### [Assigned task]
Give again, word for word, each line below starting at the one that contains "C 0.024 7.085 26.794" and ending at the one that contains "Si 3.125 5.369 27.498".

::::

Si -3.076 7.104 7.554
Si 0 7.104 7.554
Si 3.076 7.104 7.554
C 0 0 8.178
C -4.614 2.664 8.178
C -1.538 2.664 8.178
C 1.538 2.664 8.178
C 4.614 2.664 8.178
C -6.152 5.328 8.178
C -3.076 5.328 8.178
C 0 5.328 8.178
C 3.076 5.328 8.178
C 6.152 5.328 8.178
C -1.538 7.992 8.178
C 1.538 7.992 8.178
Si 0 0 10.071
Si -4.614 2.664 10.071
Si -1.538 2.664 10.071
Si 1.538 2.664 10.071
Si 4.614 2.664 10.071
Si -6.152 5.328 10.071
Si -3.076 5.328 10.071
Si 0 5.328 10.071
Si 3.076 5.328 10.071
Si 6.152 5.328 10.071
Si -1.538 7.992 10.071
Si 1.538 7.992 10.071
C -3.076 1.776 10.702
C 0 1.776 10.702
C 3.076 1.776 10.702
C -7.69 4.44 10.702
C -4.614 4.44 10.702
C -1.538 4.44 10.702
C 1.538 4.44 10.702
C 4.614 4.44 10.702
C 7.69 4.44 10.702
C -3.076 7.104 10.702
C 0 7.104 10.702
C 3.076 7.104 10.702
H -3.076 1.776 11.772
H 0 1.776 11.772
H 3.076 1.776 11.772
H -7.69 4.44 11.772
H -4.614 4.44 11.772
H -1.538 4.44 11.772
H 1.538 4.44 11.772
H 4.614 4.44 11.772
H 7.69 4.44 11.772
H -3.076 7.104 11.772
H 0 7.104 11.772
H 3.076 7.104 11.772
H -3.076 1.776 15.632
H 0 1.776 15.632
H 3.076 1.776 15.632
H -7.69 4.44 15.632
H -4.614 4.44 15.632
H -1.538 4.44 15.632
H 1.538 4.44 15.632
H 4.614 4.44 15.632
H 7.69 4.44 15.632
H -3.076 7.104 15.632
H 0 7.104 15.632
H 3.076 7.104 15.632
C -3.076 1.776 16.702
C 0 1.776 16.702
C 3.076 1.776 16.702
C -7.69 4.44 16.702
C -4.614 4.44 16.702
C -1.538 4.44 16.702
C 1.538 4.44 16.702
C 4.614 4.44 16.702
C 7.69 4.44 16.702
C -3.076 7.104 16.702
C 0 7.104 16.702
C 3.076 7.104 16.702
Si 0 0 17.333
Si -4.614 2.664 17.333
Si -1.538 2.664 17.333
Si 1.538 2.664 17.333
Si 4.614 2.664 17.333
Si -6.152 5.328 17.333
Si -3.076 5.328 17.333
Si 0 5.328 17.333
Si 3.076 5.328 17.333
Si 6.152 5.328 17.333
Si -1.538 7.992 17.333
Si 1.538 7.992 17.333
C 0 0 19.227
C -4.614 2.664 19.227
C -1.538 2.664 19.227
C 1.538 2.664 19.227
C 4.614 2.664 19.227
C -6.152 5.328 19.227
C -3.076 5.328 19.227
C 0 5.328 19.227
C 3.076 5.328 19.227
C 6.152 5.328 19.227
C -1.538 7.992 19.227
C 1.538 7.992 19.227
Si -3.076 1.776 19.85
Si 0 1.776 19.85
Si 3.076 1.776 19.85
Si -7.69 4.44 19.85
Si -4.614 4.44 19.85
Si -1.538 4.44 19.85
Si 1.538 4.44 19.85
Si 4.614 4.44 19.85
Si 7.69 4.44 19.85
Si -3.076 7.104 19.85
Si 0 7.104 19.85
Si 3.076 7.104 19.85
C -3.076 1.776 21.738
C 0 1.776 21.738
C 3.076 1.776 21.738
C -7.69 4.44 21.738
C -4.614 4.44 21.738
C -1.538 4.44 21.738
C 1.538 4.44 21.738
C 4.614 4.44 21.738
C 7.69 4.44 21.738
C -3.076 7.104 21.738
C 0 7.104 21.738
C 3.076 7.104 21.738
Si -1.538 0.888 22.368
Si 1.538 0.888 22.368
Si -6.152 3.552 22.368
Si -3.076 3.552 22.368
Si 0 3.552 22.368
Si 3.076 3.552 22.368
Si 6.152 3.552 22.368
Si -4.614 6.216 22.368
Si -1.538 6.216 22.368
Si 1.538 6.216 22.368
Si 4.614 6.216 22.368
Si 0 8.88 22.368
C -1.538 0.888 24.262
C 1.538 0.888 24.262
C -6.152 3.552 24.262
C -3.076 3.552 24.262
C 0 3.552 24.262
C 3.076 3.552 24.262
C 6.152 3.552 24.262
C -4.614 6.216 24.262
C -1.538 6.216 24.262
C 1.538 6.216 24.262
C 4.614 6.216 24.262
C 0 8.88 24.262
Si 0.002 1.774 24.889
Si -4.622 4.436 24.892
Si -1.537 4.434 24.876
Si 1.546 4.443 24.933
Si 4.607 4.44 24.891
Si -6.15 7.104 24.885
Si -3.071 7.113 24.866
Si 0.005 7.102 24.902
Si 3.078 7.114 24.933
Si 6.15 7.094 24.887
Si -1.541 9.758 24.864
Si 1.541 9.763 24.892
C -1.544 4.415 26.745
C -3.062 7.124 26.723
C -1.538 9.738 26.714
C 0.008 1.767 26.782
C -7.684 4.437 26.774
C -4.626 4.438 26.789
C 4.597 4.439 26.774
C -6.143 7.107 26.76
C 0.024 7.085 26.794
C 6.152 7.066 26.769
C 1.559 4.448 26.896
C 3.09 7.143 26.886
Si -3.086 5.353 27.289
Si -0.023 10.624 27.324
Si -1.54 2.627 27.36
Si 1.552 2.634 27.436
Si -6.163 5.349 27.41
Si -0.029 5.309 27.412
Si 6.17 5.267 27.359
Si -4.604 7.98 27.351
Si -1.509 7.974 27.411
Si -4.549 2.682 27.451
Si 3.125 5.369 27.498
Si 1.515 8.018 27.482
O -3.091 5.471 28.895
O -0.146 10.412 28.928
O -1.625 2.523 28.989
O 6.168 4.995 28.982
O -0.278 5.287 29.044
O -6.252 5.476 29.036
O -4.495 7.986 29.008
O 1.599 2.463 29.051
O -4.267 2.708 29.115
O 3.348 5.573 29.144
O 1.354 8.16 29.136
N -1.47 7.95 29.156
Si -2.84 2.715 30.048
Ta -3.102 8.704 30.114
Ta -1.718 5.719 30.208
Ta 0.177 9.171 30.327
Ta -6.973 6.609 30.451
Ta 4.215 6.086 30.773
O -2.364 4.038 30.893
O -8.456 5.731 31
O 6.054 6.787 30.994
O -3.056 7.004 31.17
O 4.975 4.433 31.288
O -1.425 9.029 31.457
O 2.494 2.841 31.576
O -0.598 6.427 31.606
O -5.875 5.439 31.657
O 3.945 7.905 31.684
O 1.344 8.822 31.915
O 2.793 5.614 31.973
Ta -6.15 3.876 32.585
Ta -1.777 7.387 32.806
Ta 2.609 3.997 33.049
O -2.725 5.92 33.594
O -2.907 8.707 33.615
O 0.905 3.925 33.704
O 4.501 5.246 33.915
O 3.242 2.473 34.069
O -5.04 4.587 34.139
O -0.545 7.327 34.225
O 2.664 8.025 34.439
Si 5.926 4.664 34.463
O 7.113 5.743 34.598
O 2.46 4.988 35.187
Ta -3.493 5.212 35.161
Ta 3.531 6.527 35.266
O -2.497 3.686 35.355
O -7.082 5.625 35.433
O -0.296 2.463 35.502
Si -6.237 7.038 35.464
Ta 0.872 3.909 35.797
Si -0.75 6.948 35.799
O 5.258 6.937 35.767
Ta -2.012 1.812 35.983
O 5.567 4.099 36.007
O -4.725 6.735 35.984
Ta -6.433 3.949 36.13
O 0.021 5.575 36.096
N -2.362 6.641 36.29
O -0.081 8.234 36.506
N 2.291 2.743 36.586
O -4.793 4.338 36.722
O 2.945 7.297 36.89
O 8.184 5.666 37.023
Ta -3.526 7.978 37.159
O -2.376 2.396 37.777
O 1.78 9.346 37.764
O 0.741 3.963 37.854
Ta -0.436 9.532 37.895
O -2.105 8.658 38.25
O 4.218 2.648 38.402
Ta 2.275 2.78 38.603
O 1.276 1.204 38.678
O 1.102 6.835 38.739
O -4.717 2.748 39.176
O -1.531 4.605 39.241
Ta 2.65 8.09 39.273
Ta 0.329 5.257 39.386
Ta -2.75 3.137 39.482
O 0.086 9.931 39.637
O 1.746 4.128 40.014
Si -7.851 5.663 40.125
O -6.8 4.353 40.229
O -1.849 1.894 40.47
O -6.55 6.84 40.538
O 2.52 7.043 40.886
N -0.07 6.073 41.125
O -3.349 3.844 41.234
O 7.04 4.772 41.227
O -2.721 7.298 41.328
O 0.485 0.991 41.37
O 4.235 3.536 41.377
Ta -1.252 0.865 42.102
Ta 5.88 3.565 42.127
Ta 3.04 1.969 42.395
Ta 1.579 6.35 42.431
Ta -1.531 6.224 42.453
Si -3.157 3.53 42.791
N -1.785 2.513 43.253
N -6.103 5.725 43.327
N -2.858 5.115 43.43
O -4.473 2.832 43.489
O 1.706 2.8 43.474
O 6.137 5.13 43.495
O 2.887 5.415 43.469
O 8.915 5.353 43.541
N 0.037 5.596 43.535
O -1.659 7.899 43.524
O 1.533 7.907 43.468
O -4.569 7.972 43.576
Si -1.556 2.624 45.029
Si -6.137 5.384 45.011

A periodic stack with two interfaces, and hydrogen caps where the channel is cut (C120H24N8O72Si126Ta24), relaxed in r2SCAN:
374
Lattice="9.2284 5.328 0 -9.2284 5.328 0 0 0 45.4053" pbc="T T T"
Si -6.153 5.3 0.03
Si -0.022 5.333 0.029
Si 3.051 5.301 0.026
Si 6.116 5.302 0.021
Si -4.639 7.96 0.025
Si -1.575 7.976 0.001
Si -3.085 5.328 0.06
C -0.032 1.744 0.603
C 3.04 1.758 0.594
C -4.618 4.417 0.618
C -1.552 4.422 0.626
C 1.51 4.404 0.599
C 4.574 4.407 0.645
C -0.019 7.111 0.633
C 3.095 7.088 0.607
C 6.161 7.085 0.627
C 1.545 9.732 0.608
C -1.541 9.751 0.595
C -3.095 7.096 0.666
Si -3.071 1.772 2.511
Si -0.007 1.77 2.496
Si 3.065 1.777 2.501
Si -4.616 4.434 2.517
Si -1.539 4.435 2.517
Si 1.533 4.426 2.499
Si 4.604 4.433 2.521
Si -3.078 7.104 2.532
Si -0.005 7.108 2.516
Si 3.083 7.102 2.506
Si -1.535 9.765 2.501
Si 1.539 9.759 2.508
C -1.538 0.888 3.142
C 1.538 0.888 3.142
C -6.152 3.552 3.142
C -3.076 3.552 3.142
C 0 3.552 3.142
C 3.076 3.552 3.142
C 6.152 3.552 3.142
C -4.614 6.216 3.142
C -1.538 6.216 3.142
C 1.538 6.216 3.142
C 4.614 6.216 3.142
C 0 8.88 3.142
Si -1.538 0.888 5.036
Si 1.538 0.888 5.036
Si -6.152 3.552 5.036
Si -3.076 3.552 5.036
Si 0 3.552 5.036
Si 3.076 3.552 5.036
Si 6.152 3.552 5.036
Si -4.614 6.216 5.036
Si -1.538 6.216 5.036
Si 1.538 6.216 5.036
Si 4.614 6.216 5.036
Si 0 8.88 5.036
C -3.076 1.776 5.666
C 0 1.776 5.666
C 3.076 1.776 5.666
C -7.69 4.44 5.666
C -4.614 4.44 5.666
C -1.538 4.44 5.666
C 1.538 4.44 5.666
C 4.614 4.44 5.666
C 7.69 4.44 5.666
C -3.076 7.104 5.666
C 0 7.104 5.666
C 3.076 7.104 5.666
Si -3.076 1.776 7.554
Si 0 1.776 7.554
Si 3.076 1.776 7.554
Si -7.69 4.44 7.554
Si -4.614 4.44 7.554
Si -1.538 4.44 7.554
Si 1.538 4.44 7.554
Si 4.614 4.44 7.554
Si 7.69 4.44 7.554
Si -3.076 7.104 7.554
Si 0 7.104 7.554
Si 3.076 7.104 7.554
C 0 0 8.178
C -4.614 2.664 8.178
C -1.538 2.664 8.178
C 1.538 2.664 8.178
C 4.614 2.664 8.178
C -6.152 5.328 8.178
C -3.076 5.328 8.178
C 0 5.328 8.178
C 3.076 5.328 8.178
C 6.152 5.328 8.178
C -1.538 7.992 8.178
C 1.538 7.992 8.178
Si 0 0 10.071
Si -4.614 2.664 10.071
Si -1.538 2.664 10.071
Si 1.538 2.664 10.071
Si 4.614 2.664 10.071
Si -6.152 5.328 10.071
Si -3.076 5.328 10.071
Si 0 5.328 10.071
Si 3.076 5.328 10.071
Si 6.152 5.328 10.071
Si -1.538 7.992 10.071
Si 1.538 7.992 10.071
C -3.076 1.776 10.702
C 0 1.776 10.702
C 3.076 1.776 10.702
C -7.69 4.44 10.702
C -4.614 4.44 10.702
C -1.538 4.44 10.702
C 1.538 4.44 10.702
C 4.614 4.44 10.702
C 7.69 4.44 10.702
C -3.076 7.104 10.702
C 0 7.104 10.702
C 3.076 7.104 10.702
H -3.076 1.776 11.772
H 0 1.776 11.772
H 3.076 1.776 11.772
H -7.69 4.44 11.772
H -4.614 4.44 11.772
H -1.538 4.44 11.772
H 1.538 4.44 11.772
H 4.614 4.44 11.772
H 7.69 4.44 11.772
H -3.076 7.104 11.772
H 0 7.104 11.772
H 3.076 7.104 11.772
H -3.076 1.776 15.632
H 0 1.776 15.632
H 3.076 1.776 15.632
H -7.69 4.44 15.632
H -4.614 4.44 15.632
H -1.538 4.44 15.632
H 1.538 4.44 15.632
H 4.614 4.44 15.632
H 7.69 4.44 15.632
H -3.076 7.104 15.632
H 0 7.104 15.632
H 3.076 7.104 15.632
C -3.076 1.776 16.702
C 0 1.776 16.702
C 3.076 1.776 16.702
C -7.69 4.44 16.702
C -4.614 4.44 16.702
C -1.538 4.44 16.702
C 1.538 4.44 16.702
C 4.614 4.44 16.702
C 7.69 4.44 16.702
C -3.076 7.104 16.702
C 0 7.104 16.702
C 3.076 7.104 16.702
Si 0 0 17.333
Si -4.614 2.664 17.333
Si -1.538 2.664 17.333
Si 1.538 2.664 17.333
Si 4.614 2.664 17.333
Si -6.152 5.328 17.333
Si -3.076 5.328 17.333
Si 0 5.328 17.333
Si 3.076 5.328 17.333
Si 6.152 5.328 17.333
Si -1.538 7.992 17.333
Si 1.538 7.992 17.333
C 0 0 19.227
C -4.614 2.664 19.227
C -1.538 2.664 19.227
C 1.538 2.664 19.227
C 4.614 2.664 19.227
C -6.152 5.328 19.227
C -3.076 5.328 19.227
C 0 5.328 19.227
C 3.076 5.328 19.227
C 6.152 5.328 19.227
C -1.538 7.992 19.227
C 1.538 7.992 19.227
Si -3.076 1.776 19.85
Si 0 1.776 19.85
Si 3.076 1.776 19.85
Si -7.69 4.44 19.85
Si -4.614 4.44 19.85
Si -1.538 4.44 19.85
Si 1.538 4.44 19.85
Si 4.614 4.44 19.85
Si 7.69 4.44 19.85
Si -3.076 7.104 19.85
Si 0 7.104 19.85
Si 3.076 7.104 19.85
C -3.076 1.776 21.738
C 0 1.776 21.738
C 3.076 1.776 21.738
C -7.69 4.44 21.738
C -4.614 4.44 21.738
C -1.538 4.44 21.738
C 1.538 4.44 21.738
C 4.614 4.44 21.738
C 7.69 4.44 21.738
C -3.076 7.104 21.738
C 0 7.104 21.738
C 3.076 7.104 21.738
Si -1.538 0.888 22.369
Si 1.538 0.888 22.369
Si -6.152 3.552 22.369
Si -3.076 3.552 22.369
Si 0 3.552 22.369
Si 3.076 3.552 22.369
Si 6.152 3.552 22.369
Si -4.614 6.216 22.369
Si -1.538 6.216 22.369
Si 1.538 6.216 22.369
Si 4.614 6.216 22.369
Si 0 8.88 22.369
C -1.538 0.888 24.262
C 1.538 0.888 24.262
C -6.152 3.552 24.262
C -3.076 3.552 24.262
C 0 3.552 24.262
C 3.076 3.552 24.262
C 6.152 3.552 24.262
C -4.614 6.216 24.262
C -1.538 6.216 24.262
C 1.538 6.216 24.262
C 4.614 6.216 24.262
C 0 8.88 24.262
Si -3.073 1.779 24.878
Si 0.01 1.782 24.901
Si 3.079 1.779 24.888
Si -7.684 4.444 24.874
Si -1.545 4.447 24.904
Si 1.533 4.449 24.904
Si 4.615 4.437 24.898
Si 7.687 4.437 24.889
Si -4.614 4.451 24.869
Si -3.067 7.114 24.912
Si 0.008 7.09 24.922
Si 3.068 7.097 24.883
C -7.677 4.462 26.742
C -4.616 4.476 26.728
C -3.07 1.796 26.769
C 0.027 1.804 26.817
C 3.094 1.797 26.762
C 4.622 4.45 26.8
C -1.571 4.462 26.805
C 1.526 4.468 26.796
C 7.692 4.456 26.779
C 3.074 7.098 26.768
C -3.038 7.15 26.821
C 0.034 7.077 26.852
Si 0.016 0.009 27.341
Si -4.626 2.702 27.291
Si -1.538 2.68 27.384
Si 1.595 2.708 27.424
Si 4.627 2.674 27.434
Si 3.081 5.327 27.423
Si -6.147 5.357 27.376
Si -3.119 5.378 27.421
Si 6.154 5.356 27.375
Si 1.574 8.032 27.402
Si -0.032 5.278 27.5
Si -1.469 8.017 27.457
O -4.77 2.799 28.891
O -1.513 2.711 29.023
O 1.77 2.925 29.034
O -6.071 5.42 29.022
O -3.351 5.544 29.041
O 6.15 5.463 29.028
O 1.669 8.258 29.038
O 0.028 10.53 28.974
O 3.114 5.226 29.069
O -4.691 7.933 29.079
O -1.129 8.122 29.07
O -0.207 4.992 29.168
Si -0.867 3.772 30.075
Ta -4.745 6.173 30.274
Ta -0.024 9.193 30.284
Ta 2.827 3.823 30.43
Ta 3.368 8.247 30.42
Ta 6.022 5.394 30.878
O 3.191 2.038 31.107
O 0.181 2.982 31.078
O -2.064 4.175 31.114
O -1.729 9.462 31.147
N 4.592 7.009 31.238
N -4.92 4.346 31.256
O 4.549 4.298 31.304
O -8.679 5.424 31.39
O 1.444 8.033 31.357
O 1.875 5.121 31.576
O -3.395 6.801 31.69
N -2.089 1.429 31.844
Ta -3.333 2.997 31.998
Ta -0.065 1.561 32.383
Ta 1.302 6.592 32.785
O 1.516 1.992 33.437
O -0.154 7.624 33.407
Ta -3.302 7.001 33.513
O -0.986 3 33.721
O 2.658 7.477 33.721
O 8.819 5.341 33.757
O -3.654 3.084 33.858
O -5.065 7.258 33.99
O -2.609 5.43 34.218
O 1.043 5.363 34.275
O -2.415 8.457 34.297
Si 2.635 2.089 34.587
Ta -0.63 9.18 34.715
Ta -2.154 3.632 34.962
O 2.611 3.533 35.341
Si 2.479 7.733 35.341
Si 1.86 4.937 35.62
O -6.695 6.164 35.597
N 1.129 8.766 35.662
O 2.788 6.247 35.931
O -5.671 3.349 36.105
O -0.757 2.333 36.273
O 7.937 4.903 36.254
O -3.18 2.789 36.503
O -1.574 4.751 36.521
Ta -7.05 4.808 36.904
Si -0.73 0.869 37.037
O 1.016 4.837 36.985
O 0.773 0.58 37.506
Ta -4.496 3.332 37.802
O -5.352 5.03 37.841
Ta -1.395 3.508 37.897
O -1.457 1.459 38.417
O 1.797 9.052 38.541
Si 1.061 5.267 38.57
O 4.076 7.27 38.762
O -2.962 3.849 38.86
O 0.578 6.754 38.944
O -0.09 4.179 39.067
O 2.559 4.94 39.104
O 5.707 5.197 39.233
O -0.695 9.697 39.437
Ta 0.653 8.526 39.897
Ta 3.997 5.701 40.111
Ta 7.195 5.778 40.196
O 2.699 6.781 41.144
O 5.403 6.769 41.14
O 0.615 1.634 41.232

::::

### [Task output]
C 0.024 7.085 26.794
C 6.152 7.066 26.769
C 1.559 4.448 26.896
C 3.09 7.143 26.886
Si -3.086 5.353 27.289
Si -0.023 10.624 27.324
Si -1.54 2.627 27.36
Si 1.552 2.634 27.436
Si -6.163 5.349 27.41
Si -0.029 5.309 27.412
Si 6.17 5.267 27.359
Si -4.604 7.98 27.351
Si -1.509 7.974 27.411
Si -4.549 2.682 27.451
Si 3.125 5.369 27.498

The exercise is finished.